» Task objective:
What follows is a listing; restate every line of it word for word.

» Exercise data:
>>>>

Calculated properties

LAK on r2SCAN geometries gives a Ga atom (bonded to 5 O at 1.86 to 2.08 Å) in a-InGaZnO4 (cooling rate 270 K/ps) (undefected host, quenched structure no. 1) (remark: such values missed their lab check; a learned potential made the glass) a NQCC C_Q for Ga-71 of 16.7 MHz.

{"compound": "SrSnH6", "space_group": "#225", "method": "HSE06", "remark": "without LO-TO splitting", "highest Γ-point phonon frequency [cm-1]": 1841}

<<<<

» Result of this exercise:
Calculated properties

LAK on r2SCAN geometries gives a Ga atom (bonded to 5 O at 1.86 to 2.08 Å) in a-InGaZnO4 (cooling rate 270 K/ps) (undefected host, quenched structure no. 1) (remark: such values missed their lab check; a learned potential made the glass) a NQCC C_Q for Ga-71 of 16.7 MHz.

{"compound": "SrSnH6", "space_group": "#225", "method": "HSE06", "remark": "without LO-TO splitting", "highest Γ-point phonon frequency [cm-1]": 1841}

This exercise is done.